Work instruction: Once you find the line containing "7. amorphous In-Ga-Zn-O" in the data below, copy it and each following line exactly, up to and including the line containing "10. aqueous conversion", and nothing else.

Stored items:
*** Block opens ***

DFT results

1. hydrogenated amorphous silicon nitride (a-SiN:H, 20 at.% H, Si₄₄N₆₂H₂₆ supercell), reaction Si-H + HBr → Si-Br + H2 of one molecule with one Si-H bond, attack at Si bearing 1 H and 3 N, leaving H attached to 1 Si, one 1.47 Å bond chosen as representative: PBE0-D3(BJ) on r²SCAN+rVV10 geometries (remark: the glass is a bond-switching model) computed band gap at Γ of the host cell before the molecule is added 6.01 eV, computed Eg(Γ) of the cell in the reactant complex 5.65 eV, computed Γ–Γ gap of the periodic cell in the product configuration 5.86 eV
2. α-AlF₃(011̄2) + 1 AlF₃, ligand transfer F* + BCl3 → Cl* + BFCl2, which hands Cl to the added Al atom (originally bonded to 5 F), 1.92 nm² slab cell: rev-vdW-DF2//r²SCAN+rVV10 (remark: r2SCAN+rVV10 missed its lab check on barriers; a higher saddle may lie on the way; much of the barrier may be the way back from a partly reacted state; the barrier may be largely the molecule's release from another site) E(TS) − E(adsorbed state) 1.07 eV, relative energy of the transition state, with the separated reactants as zero 0.28 eV, reverse reaction barrier with the products still adsorbed 0.84 eV, highest overall barrier between any state and a later state, with the desorption step counted 1.07 eV
3. SnP (I4mm): PBEsol + Boltzmann transport (remark: the same calculation in r2SCAN missed its lab check) electrical resistivity due to phonon scattering at 673 K, current along a 13.4 μΩ·cm, c-axis phonon-limited resistivity at 673 K 67.6 μΩ·cm, direction-averaged phonon-limited resistivity at 673 K 18.3 μΩ·cm
4. solution-phase reaction HF + Si(OH)₂(NHSiH₃)(CH₂SiH₃) → SiH₃(NH₂) + SiF(OH)₂(CH₂SiH₃) (solvent: water), un-ionized molecules at 1 M in pure water, without explicit solvation: ωB97M-V/SMD//B3LYP-D4 (remark: checked against only a few measurements; the continuum hydrates HF too weakly) change in Gibbs energy on reaction at 25 °C -76.6 kJ mol⁻¹, electronic reaction energy -68.1 kJ mol⁻¹
5. ZrO₂ (polar orthorhombic Pca2₁) doped with Al on 6.25% of the cation sublattice and charge-balanced by vacancies on 1.56% of O sites, (111) thin film under -1% epitaxial strain, equal biaxial, one Zr₃₀Al₂O₆₃ SQS supercell, single-domain, Cartesian 1 along the longest lattice vector of the polar cell, 3 along +P with fluorite as the zero of polarization: DFT (LDA) (remark: not checked against measurements) elastic constant C11 365 GPa, elastic constant C22 396 GPa, elastic constant C33 385 GPa, elastic constant C23 131 GPa, elastic constant C13 138 GPa, elastic constant C12 159 GPa
6. MoCl₅ + SiCl₃ → MoCl₄ + SiCl₄ (abstraction, gas phase): ωB97M-V//ωB97X-D3(BJ) (remark: this method missed its lab check on transition metals' reaction enthalpies) enthalpy of reaction at 298 K -305.4 kJ mol⁻¹, reaction free energy ΔG at 100 °C and 1 bar -296.0 kJ mol⁻¹, reaction free energy ΔG at 200 °C and 1 bar -293.2 kJ mol⁻¹, reaction free energy ΔG at 300 °C and 1 bar -290.2 kJ mol⁻¹, reaction free energy ΔG at 400 °C and 1 bar -287.2 kJ mol⁻¹
7. amorphous In-Ga-Zn-O (In:Ga:Zn = 1:3:2), O atom (bonded to 1 In and 2 Ga at 1.89 to 2.16 Å), undefected host, quenched structure no. 1: r²SCAN with semicore states (remark: such values missed their lab check; a learned potential made the glass) ¹⁷O C_Q 4.50 MHz
8. amorphous Ga-Zn oxide (Ga:Zn = 5:1), O atom (bonded to 3 Ga at 1.85 to 1.90 Å), defect-free, quenched sample 1: LAK on r²SCAN geometries (remark: such values missed their lab check; a learned potential made the glass) ¹⁷O C_Q 5.94 MHz
9. indium gallium oxide (amorphous, 3 In per 1 Ga), Ga atom (bonded to 4 O; 3.07 Å from the defect) at interstitial H (charge -1; as H on metal; nearest metals Ga at 1.5 Å, Ga at 3.0 Å, In at 3.0 Å, Ga at 3.1 Å and Ga at 3.2 Å): HSE06 on r²SCAN geometries (remark: such values missed their lab check; a learned potential made the glass; usually not the lowest form at this charge) ⁷¹Ga quadrupolar coupling constant C_Q 25.2 MHz
10. aqueous conversion of [Ni(C6H5O2)(H2O)4]⁺ (octahedral, triplet, ligand bound by 1 phenolic O and 1 phenolic OH, protonated at coordinated phenolic O) to [Ni(C6H5O2)(H2O)5]⁺ (octahedral, triplet, ligand bound by 1 phenolic O, protonated at phenolic O), balanced by liquid water; ligand, in any protonation state: catecholate: ωB97M-V/SMD//B3LYP-D4 with no outer waters (remark: not checked against measurements) change in standard Gibbs free energy at 25 °C 15.6 kJ mol⁻¹
11. oxygen vacancy (V_O) in amorphous indium gallium zinc oxide with In:Ga:Zn = 3:1:2, averaged across sites: HSE06 + transition-state theory with r²SCAN prefactors (remark: a learned potential made the glass; not checked against measurements) log10 of the vacancy hop rate (s⁻¹), lowest-barrier hop, charge state +2, 100 °C 4.1, log10 of the vacancy hop rate (s⁻¹), lowest-barrier hop, charge state +2, 250 °C 6.6, log10 of the vacancy hop rate (s⁻¹), lowest-barrier hop, charge state +2, 400 °C 8.0
12. Na adatom on a free-standing 1T-HfS₂ monolayer with a nearest-neighbour S divacancy across the layer, one vacancy in the top and one in the bottom face, transition state for permeation through the layer: r²SCAN+rVV10 (remark: the spin state depends on the k-mesh) Na magnetic moment (Hirshfeld) 0.00 Bohr magnetons, total magnetization 1 Bohr magnetons
13. NH₂/NH-terminated amorphous Si₃N₄ (4.3 NH₂/nm², 4.3 NH/nm²), reaction BuNH2 → C4H10N* + H* (by N-H scission, opening one of the surface's Si-N bonds; BuNH2 = butylamine), in-plane cell area 1.16 nm²: HSE06-D3(BJ)//r²SCAN+rVV10 (remark: r2SCAN+rVV10 missed its lab check on barriers; its edge-sharing tetrahedra may be unusually reactive; one patch of a glass that a learned potential made; the slab has a lower form) surface reaction barrier starting from the adsorbed state 1.60 eV, transition-state level, with the zero of energy at the separated reactants 0.68 eV
14. hydrogen-free silicon oxycarbide glass with 9 atomic percent carbon (simulated as Si₄₂C₁₀O₆₄), reaction Si-O + H2O → Si-OH + H-O of one molecule with one Si-O bond, single site picked for low TS energy, d(Si–O) = 1.67 Å, attacked Si coordination 4 O, leaving O coordination 2 Si, ∠Si–O–Si = 133°, results at the TS: r²SCAN+rVV10 (remark: the glass is a bond-switching model) Bader charge on Si at the site of attack 3.26 e, Bader charge q(O) of the leaving atom -1.53 e, Bader charge of the molecule-derived O -1.38 e, AIM charge on the hydrogen atom being transferred 0.66 e
15. ZnInGaO4 (R3m), Hf on Zn's site: DD-RSH-CAM Hf–O nearest-neighbour bond length for charge +2 1.97 angstrom, distance of the Hf atom from the lattice site, charge +2 0.06 angstrom
16. reaction CF₃OCF₃(g) → CF₃OCF₂(g) + F(g), parent molecule: bis(trifluoromethyl) ether: r²SCAN-D4//ωB97X-D3(BJ) (remark: not checked against measurements) BDE(0 K) 5.25 eV
17. trimethyl(pyrrolidino)silane adsorbed on Ru(0001), with a quarter layer of O in hcp hollows (2×2), 0.99 intact molecules per nm²: r²SCAN+rVV10 (remark: not checked against measurements) adsorption energy, negative when adsorption is favourable -1.44 eV
18. β-phase ZrF₄(100), reaction Zr* + 4 F* + 2 CH4(g) → Zr vacancy + ZrF2(CH3)2(g) + 2 HF(g) at a top Zr atom (originally bonded to 6 F), 1.54 nm² slab cell: rev-vdW-DF2//r²SCAN+rVV10 (remark: r2SCAN+rVV10 missed its lab check on which materials etch) overall reaction energy, normalized per atom removed 7.33 eV
19. Ir (Fm-3m), under a constant hydrostatic pressure of 8 GPa, in shear on (111) along [11-2], other stresses relaxed, stress and strain counted from the hydrostatic state: DFT (r2SCAN) (remark: past the first instability in r2SCAN) shortest interatomic distance d(Ir–Ir) at the highest stress for pairs that were neighbours before straining 2.66 angstrom, length of the longest original Ir–Ir bond at the stress maximum 2.93 angstrom
20. amorphous In-Ga-Zn-O (In:Ga:Zn = 2:1:2), Ga atom (bonded to 4 O; 2.35 Å from the defect) at interstitial H (charge +1; as a hydroxyl; nearest metals Ga at 2.3 Å, Ga at 2.3 Å, Zn at 2.7 Å, In at 2.8 Å and Zn at 3.0 Å): DFT (r2SCAN) (remark: not checked against measurements; a learned potential made the glass; without the cell's charged background, about 0.2 eV higher per unit of positive charge; with the core hole its sign may differ) ΔEB(Ga 1s, initial state) with respect to the pristine-film Ga average 0.09 eV, change in the atom's initial-state Ga 1s binding energy on introducing the defect 0.23 eV
21. Y,Ge-codoped m-HfO₂ (P21/c), 12.5% Y and 6.25% Ge per cation site, compensating V_O on 3.12% of O sites, cell and ions relaxed to zero stress, single Hf₂₆Y₄Ge₂O₆₂ SQS cell: DFT (LDA) (remark: not checked against measurements) relative energy (polar Pca2_1 phase = 0) -26.2 meV per formula unit
22. loss of one H atom from adsorbed SiHCl₂ to the surface, forming SiCl₂* and H*, on Si-terminated NbSi₂(101̄2): harmonic transition-state theory on rev-vdW-DF2 (remark: this method missed its lab check on barriers) log10 kf(200 °C) in s⁻¹ 11.2, log10 kf(300 °C) in s⁻¹ 11.6, log10 kf(400 °C) in s⁻¹ 11.9, 300 °C reverse rate constant per site at unit coverages, log10(k/s⁻¹) 9.2
23. a free-standing (111) film of 5 cation layers cut from polar orthorhombic (Pca21) ZrO2, polar axis c, 1×2 cell, with 1 × (O²⁻ added on the positive face and O²⁻ taken off on the negative face) per 92 Å² cell: PBEsol on r²SCAN+rVV10 geometries (remark: not checked against measurements) γ_surf (mean of both faces) 1.22 J/m^2, relative energy ΔE referenced to monoclinic P21/c bulk 400.8 meV per cation, ΔE_bulk of the parent phase relative to the m-phase (P21/c) 52.3 meV per cation, per-pair energy of adding charges to the surfaces of the bare film (negative means energetically favourable) -0.810 eV, difference in vacuum energy level, positively poled face minus negatively poled face 0.26 eV
24. TiBr₄ + CH₃ → TiBr₃ + CH₃Br (abstraction, gas phase): ωB97X-D3(BJ) internuclear separation of the reacting Ti–Br bond in the first reactant 2.30 angstrom, Mayer bond order of the first reactant's reacting titanium–bromine bond 1.24, net charge on the Ti atom in reactant 1 by Hirshfeld partitioning 0.30 e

*** Block closes ***

Written solution:
7. amorphous In-Ga-Zn-O (In:Ga:Zn = 1:3:2), O atom (bonded to 1 In and 2 Ga at 1.89 to 2.16 Å), undefected host, quenched structure no. 1: r²SCAN with semicore states (remark: such values missed their lab check; a learned potential made the glass) ¹⁷O C_Q 4.50 MHz
8. amorphous Ga-Zn oxide (Ga:Zn = 5:1), O atom (bonded to 3 Ga at 1.85 to 1.90 Å), defect-free, quenched sample 1: LAK on r²SCAN geometries (remark: such values missed their lab check; a learned potential made the glass) ¹⁷O C_Q 5.94 MHz
9. indium gallium oxide (amorphous, 3 In per 1 Ga), Ga atom (bonded to 4 O; 3.07 Å from the defect) at interstitial H (charge -1; as H on metal; nearest metals Ga at 1.5 Å, Ga at 3.0 Å, In at 3.0 Å, Ga at 3.1 Å and Ga at 3.2 Å): HSE06 on r²SCAN geometries (remark: such values missed their lab check; a learned potential made the glass; usually not the lowest form at this charge) ⁷¹Ga quadrupolar coupling constant C_Q 25.2 MHz
10. aqueous conversion of [Ni(C6H5O2)(H2O)4]⁺ (octahedral, triplet, ligand bound by 1 phenolic O and 1 phenolic OH, protonated at coordinated phenolic O) to [Ni(C6H5O2)(H2O)5]⁺ (octahedral, triplet, ligand bound by 1 phenolic O, protonated at phenolic O), balanced by liquid water; ligand, in any protonation state: catecholate: ωB97M-V/SMD//B3LYP-D4 with no outer waters (remark: not checked against measurements) change in standard Gibbs free energy at 25 °C 15.6 kJ mol⁻¹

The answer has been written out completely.